Taking the entries below from the top, restate each line exactly and end with the line containing "Ga 5.464 13.619 2.741".

▬▬▬▬▬▬▬▬▬▬

P 17.643 4.119 1.36
P 9.545 6.836 1.384
P 14.965 6.835 1.378
P 6.807 9.538 1.377
P 9.546 12.24 1.385
P 4.096 12.264 1.367
Ga -0.008 2.571 2.571
Ga 10.9 -2.73 2.744
Ga 8.197 0.013 2.746
Ga 13.603 0.014 2.739
Ga 5.484 2.735 2.735
Ga 16.31 2.73 2.73
Ga 2.701 5.419 2.705
Ga -0.003 8.166 2.704
Ga 5.396 8.181 2.703
Ga 2.707 10.908 2.711
Ga 5.464 13.619 2.741
Ga 0.005 13.655 2.698
Ga 2.751 16.354 2.729
Ga 0.032 19.112 2.688
Ga 5.537 -2.736 2.773
Ga 18.905 -0.057 2.751
Ga 2.831 -0.01 2.757
Ga 10.889 2.792 2.792
Ga 8.179 5.484 2.755
Ga 13.605 5.473 2.759
Ga 10.894 8.201 2.761
Ga 8.172 10.893 2.758
P 1.363 1.319 4.039
P -1.359 3.985 3.985
P -4.038 12.289 4.047
P -1.356 15.037 4.045
P 6.866 -4.11 4.131
P 12.248 -4.101 4.112
P 4.165 -1.372 4.126
P 9.548 -1.36 4.112
P 14.95 -1.363 4.103
P 6.841 1.38 4.111
P 12.251 1.388 4.113
P 17.643 1.361 4.118
P 4.072 4.074 4.073
P 14.976 4.105 4.105
P -4.063 6.799 4.067
P 1.347 6.791 4.065
P 6.739 6.818 4.059
P 12.267 6.86 4.139
P -1.356 9.539 4.066
P 4.046 9.542 4.075
P 9.519 9.532 4.139
P 1.344 12.28 4.066
P 6.801 12.251 4.116
P 4.093 14.984 4.098
P 9.545 4.194 4.193
Ga 2.749 -2.727 5.446
Ga 2.701 2.705 5.419
Ga -5.42 5.444 5.443
Ga -0.015 5.387 5.386
Ga 5.406 5.449 5.448
Ga -2.707 8.166 5.432
Ga 2.699 8.165 5.439
Ga 8.001 8.235 5.427
Ga -5.367 10.915 5.405
Ga -0.004 10.909 5.434
Ga 2.692 13.643 5.439
Ga -2.695 13.662 5.42
Ga 10.908 -5.477 5.48
Ga 8.205 -2.733 5.486
Ga 13.611 -2.729 5.466
Ga 5.491 0.005 5.482
Ga 10.901 0.013 5.474
Ga 16.3 -0.002 5.475
Ga 8.179 2.756 5.484
Ga 13.605 2.759 5.473
Ga 5.383 10.913 5.457
Ga 8.183 13.576 5.506
Ga 5.464 16.341 5.463
Ga 10.896 5.608 5.607
P -6.656 12.344 6.739
P 12.285 -6.831 6.832
P 4.097 -4.093 6.818
P 9.546 -4.111 6.842
P 6.838 -1.364 6.841
P 12.259 -1.361 6.832
P 4.061 1.343 6.8
P 9.545 1.384 6.835
P 14.965 1.378 6.835
P -4.063 4.068 6.799
P 1.347 4.065 6.791
P 6.739 4.06 6.818
P -6.752 6.811 6.81
P -1.353 6.776 6.775
P 4.056 6.813 6.813
P -4.047 9.54 6.8
P 1.341 9.537 6.801
P 6.727 9.613 6.839
P -1.354 12.285 6.797
P 4.019 12.282 6.801
P 6.801 14.966 6.831
P 12.267 4.139 6.859
P 9.243 6.915 6.914
P 9.577 12.216 6.866
Ga -7.974 10.998 8.084
Ga 8.172 -5.484 8.19
Ga 5.456 -2.729 8.184
Ga 10.905 -2.736 8.186
Ga 2.713 -0.015 8.17
Ga 8.187 0.012 8.194
Ga -0.003 2.704 8.166
Ga 5.397 2.703 8.18
Ga 10.894 2.762 8.2
Ga -2.707 5.432 8.165
Ga 2.699 5.44 8.164
Ga 8.001 5.428 8.235
Ga -5.4 8.181 8.181
Ga -0.009 8.16 8.159
Ga 5.415 8.182 8.181
Ga -2.702 10.914 8.169
Ga 2.692 10.904 8.178
Ga 5.383 13.625 8.17
Ga 8.321 10.794 8.288
P 9.409 8.467 8.467
Ga 11.644 8.697 8.697
P 6.807 -4.102 9.545
P 12.265 -4.109 9.534
P 4.086 -1.363 9.541
P 9.549 -1.363 9.541
P 1.355 1.347 9.54
P 6.807 1.377 9.537
P -1.356 4.066 9.538
P 4.046 4.075 9.542
P 9.519 4.14 9.532
P -4.047 6.8 9.54
P 1.341 6.802 9.536
P -6.75 9.541 9.541
P -1.353 9.541 9.541
P 4.039 9.541 9.541
P 6.727 12.243 9.469
P -9.325 12.338 9.465
P 9.52 -6.865 9.55
P 6.727 6.84 9.613
Ga -10.163 10.385 10.385
P 9.41 10.615 10.614
Ga 8.321 8.289 10.794
Ga 10.894 -5.487 10.882
Ga 2.713 -2.71 10.912
Ga 8.187 -2.737 10.887
Ga 5.456 0.004 10.898
Ga 10.905 0.011 10.895
Ga 2.707 2.712 10.908
Ga 8.172 2.759 10.892
Ga -5.367 5.405 10.914
Ga -0.004 5.434 10.908
Ga 5.383 5.458 10.912
Ga -2.701 8.169 10.913
Ga 2.692 8.179 10.904
Ga -5.4 10.901 10.901
Ga 5.415 10.901 10.901
Ga -7.974 8.084 10.998
P 9.545 -4.109 12.247
P 6.838 -1.362 12.24
P 9.546 1.386 12.239
P 9.577 6.866 12.216
P 6.727 9.47 12.242
P 1.362 -1.356 12.288
P 4.096 1.368 12.264
P -4.038 4.047 12.288
P 1.344 4.066 12.279
P 6.801 4.117 12.251
P -6.656 6.739 12.343
P -1.354 6.797 12.285
P 4.019 6.801 12.281
P -9.325 9.466 12.338
Ga 8.179 -5.481 13.598
Ga 5.491 -2.73 13.6
Ga 2.749 0.002 13.636
Ga 8.205 0.008 13.595
Ga 5.464 2.741 13.619
Ga 2.692 5.439 13.643
Ga 8.183 5.507 13.575
Ga 5.383 8.17 13.624
Ga 0.005 2.699 13.655
Ga -2.695 5.42 13.662
P 4.164 -1.353 14.956
P 1.381 1.346 15.01
P -1.356 4.046 15.037
P 4.093 4.098 14.984
P 6.801 6.832 14.965
Ga 2.831 -2.715 16.325
Ga 5.464 5.464 16.341
Ga 0.032 -0.029 16.394
Ga 2.751 2.729 16.353
P 1.579 -1.287 17.648
Ga 0.032 2.688 19.111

▬▬▬▬▬▬▬▬▬▬

> [ANSWER TO THE EXERCISE]:
P 17.643 4.119 1.36
P 9.545 6.836 1.384
P 14.965 6.835 1.378
P 6.807 9.538 1.377
P 9.546 12.24 1.385
P 4.096 12.264 1.367
Ga -0.008 2.571 2.571
Ga 10.9 -2.73 2.744
Ga 8.197 0.013 2.746
Ga 13.603 0.014 2.739
Ga 5.484 2.735 2.735
Ga 16.31 2.73 2.73
Ga 2.701 5.419 2.705
Ga -0.003 8.166 2.704
Ga 5.396 8.181 2.703
Ga 2.707 10.908 2.711
Ga 5.464 13.619 2.741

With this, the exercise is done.